_YOUR OBJECTIVE_.
Lines of the data that contain the word "estimates" are the ones to copy.

_DATASET RECORDS_.
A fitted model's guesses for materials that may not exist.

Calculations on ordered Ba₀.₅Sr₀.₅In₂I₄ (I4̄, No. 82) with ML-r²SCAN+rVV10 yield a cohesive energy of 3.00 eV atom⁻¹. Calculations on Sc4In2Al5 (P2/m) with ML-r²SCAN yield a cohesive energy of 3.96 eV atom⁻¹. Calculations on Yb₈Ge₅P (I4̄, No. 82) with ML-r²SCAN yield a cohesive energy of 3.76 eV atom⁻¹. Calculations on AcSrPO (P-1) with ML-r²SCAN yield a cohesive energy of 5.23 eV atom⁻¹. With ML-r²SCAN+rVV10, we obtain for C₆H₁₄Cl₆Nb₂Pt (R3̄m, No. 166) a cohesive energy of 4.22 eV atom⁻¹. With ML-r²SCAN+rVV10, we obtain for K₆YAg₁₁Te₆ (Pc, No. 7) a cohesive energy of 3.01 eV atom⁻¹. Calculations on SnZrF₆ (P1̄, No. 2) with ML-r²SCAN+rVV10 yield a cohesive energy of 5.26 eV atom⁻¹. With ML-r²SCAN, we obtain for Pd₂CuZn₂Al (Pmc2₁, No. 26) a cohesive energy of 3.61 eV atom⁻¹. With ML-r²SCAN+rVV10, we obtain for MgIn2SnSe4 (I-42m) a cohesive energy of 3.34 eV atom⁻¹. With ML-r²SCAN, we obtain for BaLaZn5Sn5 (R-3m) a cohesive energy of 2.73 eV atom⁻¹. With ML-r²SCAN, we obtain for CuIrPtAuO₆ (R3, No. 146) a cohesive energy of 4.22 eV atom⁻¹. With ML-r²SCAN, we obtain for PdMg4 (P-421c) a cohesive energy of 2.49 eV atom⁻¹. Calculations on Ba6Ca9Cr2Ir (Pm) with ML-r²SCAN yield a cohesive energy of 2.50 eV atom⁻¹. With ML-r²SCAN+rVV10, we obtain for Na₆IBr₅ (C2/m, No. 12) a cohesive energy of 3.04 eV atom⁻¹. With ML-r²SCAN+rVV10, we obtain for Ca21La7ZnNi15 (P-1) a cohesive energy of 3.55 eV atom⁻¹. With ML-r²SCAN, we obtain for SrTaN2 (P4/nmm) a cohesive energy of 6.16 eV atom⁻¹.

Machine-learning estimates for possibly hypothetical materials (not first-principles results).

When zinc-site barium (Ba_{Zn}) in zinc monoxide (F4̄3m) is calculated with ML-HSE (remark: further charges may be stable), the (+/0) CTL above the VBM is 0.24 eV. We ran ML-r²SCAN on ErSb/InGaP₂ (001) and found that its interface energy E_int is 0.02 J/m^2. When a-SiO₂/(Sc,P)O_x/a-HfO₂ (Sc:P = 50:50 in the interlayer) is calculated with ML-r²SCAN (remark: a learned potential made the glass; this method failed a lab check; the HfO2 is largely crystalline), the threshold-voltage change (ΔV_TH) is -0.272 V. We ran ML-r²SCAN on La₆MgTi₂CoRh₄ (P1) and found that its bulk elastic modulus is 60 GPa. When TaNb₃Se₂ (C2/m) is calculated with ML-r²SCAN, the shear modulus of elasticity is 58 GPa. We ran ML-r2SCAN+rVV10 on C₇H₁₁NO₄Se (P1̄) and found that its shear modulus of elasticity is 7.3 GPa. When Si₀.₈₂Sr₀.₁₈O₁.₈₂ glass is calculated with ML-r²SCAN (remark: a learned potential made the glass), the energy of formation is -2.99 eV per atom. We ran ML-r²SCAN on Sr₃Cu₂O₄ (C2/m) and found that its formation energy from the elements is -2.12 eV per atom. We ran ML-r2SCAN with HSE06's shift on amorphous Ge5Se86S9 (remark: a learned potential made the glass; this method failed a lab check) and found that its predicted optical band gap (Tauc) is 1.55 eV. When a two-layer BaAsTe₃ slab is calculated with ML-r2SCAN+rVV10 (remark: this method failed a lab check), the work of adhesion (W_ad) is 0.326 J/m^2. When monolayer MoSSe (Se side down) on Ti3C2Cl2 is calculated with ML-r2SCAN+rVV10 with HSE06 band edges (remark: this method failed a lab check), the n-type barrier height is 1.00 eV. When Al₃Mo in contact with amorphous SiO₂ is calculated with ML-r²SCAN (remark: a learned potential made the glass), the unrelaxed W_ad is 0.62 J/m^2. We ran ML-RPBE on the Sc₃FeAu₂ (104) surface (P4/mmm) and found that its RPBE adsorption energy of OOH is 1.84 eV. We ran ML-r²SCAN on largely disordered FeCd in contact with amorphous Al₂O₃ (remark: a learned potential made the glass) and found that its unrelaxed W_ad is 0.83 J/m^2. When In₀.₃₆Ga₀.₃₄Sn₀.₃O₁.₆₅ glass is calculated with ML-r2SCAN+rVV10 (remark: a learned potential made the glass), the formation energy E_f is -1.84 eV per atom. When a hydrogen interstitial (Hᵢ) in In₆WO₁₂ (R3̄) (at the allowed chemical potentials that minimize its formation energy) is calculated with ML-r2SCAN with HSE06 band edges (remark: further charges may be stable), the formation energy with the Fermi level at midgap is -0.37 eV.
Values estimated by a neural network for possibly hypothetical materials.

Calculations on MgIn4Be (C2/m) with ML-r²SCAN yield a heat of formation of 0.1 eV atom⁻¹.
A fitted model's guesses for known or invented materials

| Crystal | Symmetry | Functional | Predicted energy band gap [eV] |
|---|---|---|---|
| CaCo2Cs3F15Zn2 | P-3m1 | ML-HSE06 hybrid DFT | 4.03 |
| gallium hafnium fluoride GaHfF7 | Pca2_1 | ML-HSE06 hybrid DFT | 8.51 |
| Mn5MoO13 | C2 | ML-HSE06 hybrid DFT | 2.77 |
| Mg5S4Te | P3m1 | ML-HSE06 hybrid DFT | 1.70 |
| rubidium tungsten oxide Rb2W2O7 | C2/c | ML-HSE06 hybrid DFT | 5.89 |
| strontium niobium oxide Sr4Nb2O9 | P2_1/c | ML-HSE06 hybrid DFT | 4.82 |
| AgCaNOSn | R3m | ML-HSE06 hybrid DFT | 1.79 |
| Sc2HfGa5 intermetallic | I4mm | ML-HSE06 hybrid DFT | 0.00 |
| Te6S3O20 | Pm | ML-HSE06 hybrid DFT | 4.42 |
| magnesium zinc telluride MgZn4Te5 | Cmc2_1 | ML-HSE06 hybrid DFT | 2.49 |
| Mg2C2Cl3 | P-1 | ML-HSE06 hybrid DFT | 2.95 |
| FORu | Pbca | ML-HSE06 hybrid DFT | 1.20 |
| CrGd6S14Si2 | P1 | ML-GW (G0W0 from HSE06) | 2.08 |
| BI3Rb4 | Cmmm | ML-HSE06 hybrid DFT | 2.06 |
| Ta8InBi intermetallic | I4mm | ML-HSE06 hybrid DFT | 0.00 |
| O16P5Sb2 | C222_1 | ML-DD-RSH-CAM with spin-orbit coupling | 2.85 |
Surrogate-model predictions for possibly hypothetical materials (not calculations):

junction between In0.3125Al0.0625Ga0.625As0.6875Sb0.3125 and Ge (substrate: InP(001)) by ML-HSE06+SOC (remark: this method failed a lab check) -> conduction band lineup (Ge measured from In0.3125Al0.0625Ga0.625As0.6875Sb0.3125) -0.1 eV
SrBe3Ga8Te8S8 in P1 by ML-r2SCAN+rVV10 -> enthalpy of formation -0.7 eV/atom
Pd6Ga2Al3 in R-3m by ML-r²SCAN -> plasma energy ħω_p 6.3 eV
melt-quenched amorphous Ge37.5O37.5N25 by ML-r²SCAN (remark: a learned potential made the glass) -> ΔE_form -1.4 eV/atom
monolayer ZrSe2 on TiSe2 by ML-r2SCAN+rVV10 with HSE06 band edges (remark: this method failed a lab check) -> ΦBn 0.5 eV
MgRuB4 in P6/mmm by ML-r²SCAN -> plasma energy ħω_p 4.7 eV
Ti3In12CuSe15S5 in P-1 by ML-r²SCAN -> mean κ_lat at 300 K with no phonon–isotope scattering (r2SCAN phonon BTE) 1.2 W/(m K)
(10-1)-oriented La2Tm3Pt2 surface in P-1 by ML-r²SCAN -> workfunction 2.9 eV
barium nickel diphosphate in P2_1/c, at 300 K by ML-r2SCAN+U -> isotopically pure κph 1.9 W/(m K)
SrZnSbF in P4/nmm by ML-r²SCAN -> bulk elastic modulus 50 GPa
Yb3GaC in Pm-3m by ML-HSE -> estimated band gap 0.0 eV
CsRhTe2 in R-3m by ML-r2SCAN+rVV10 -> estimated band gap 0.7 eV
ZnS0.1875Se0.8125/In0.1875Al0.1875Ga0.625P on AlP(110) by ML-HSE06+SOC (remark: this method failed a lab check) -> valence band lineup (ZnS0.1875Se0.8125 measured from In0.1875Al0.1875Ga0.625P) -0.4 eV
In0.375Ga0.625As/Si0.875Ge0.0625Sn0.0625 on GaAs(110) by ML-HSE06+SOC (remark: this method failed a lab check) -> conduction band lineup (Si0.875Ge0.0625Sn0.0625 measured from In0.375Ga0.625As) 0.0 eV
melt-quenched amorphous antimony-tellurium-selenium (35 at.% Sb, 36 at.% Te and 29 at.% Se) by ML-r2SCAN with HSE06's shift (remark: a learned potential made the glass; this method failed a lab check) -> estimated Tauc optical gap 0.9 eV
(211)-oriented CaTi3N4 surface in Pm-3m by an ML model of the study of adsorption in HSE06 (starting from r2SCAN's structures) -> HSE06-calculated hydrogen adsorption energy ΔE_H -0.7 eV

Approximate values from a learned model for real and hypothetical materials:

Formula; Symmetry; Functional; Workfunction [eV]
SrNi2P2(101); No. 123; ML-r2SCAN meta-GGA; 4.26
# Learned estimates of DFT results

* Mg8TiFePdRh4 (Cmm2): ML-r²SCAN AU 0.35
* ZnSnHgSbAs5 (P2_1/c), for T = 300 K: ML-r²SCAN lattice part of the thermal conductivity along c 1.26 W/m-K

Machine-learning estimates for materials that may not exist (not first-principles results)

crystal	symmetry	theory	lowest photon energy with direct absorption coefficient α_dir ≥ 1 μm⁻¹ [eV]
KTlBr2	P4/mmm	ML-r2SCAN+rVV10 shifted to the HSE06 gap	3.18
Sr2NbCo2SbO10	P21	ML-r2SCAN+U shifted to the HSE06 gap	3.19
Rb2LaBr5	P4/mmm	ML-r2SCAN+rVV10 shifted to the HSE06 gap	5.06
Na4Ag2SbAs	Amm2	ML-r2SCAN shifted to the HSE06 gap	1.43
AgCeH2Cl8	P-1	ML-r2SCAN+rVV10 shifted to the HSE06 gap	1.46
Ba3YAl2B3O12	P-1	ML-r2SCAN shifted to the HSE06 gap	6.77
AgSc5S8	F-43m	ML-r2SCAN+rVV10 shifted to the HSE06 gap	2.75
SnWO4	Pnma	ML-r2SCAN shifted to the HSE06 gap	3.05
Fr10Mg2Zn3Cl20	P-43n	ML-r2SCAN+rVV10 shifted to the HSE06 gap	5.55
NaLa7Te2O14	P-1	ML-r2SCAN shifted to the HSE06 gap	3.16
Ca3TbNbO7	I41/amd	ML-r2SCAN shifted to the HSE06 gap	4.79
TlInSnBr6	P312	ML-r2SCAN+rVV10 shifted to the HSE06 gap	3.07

_RESPONSE BOX_.
Machine-learning estimates for possibly hypothetical materials (not first-principles results).
# Learned estimates of DFT results
Machine-learning estimates for materials that may not exist (not first-principles results)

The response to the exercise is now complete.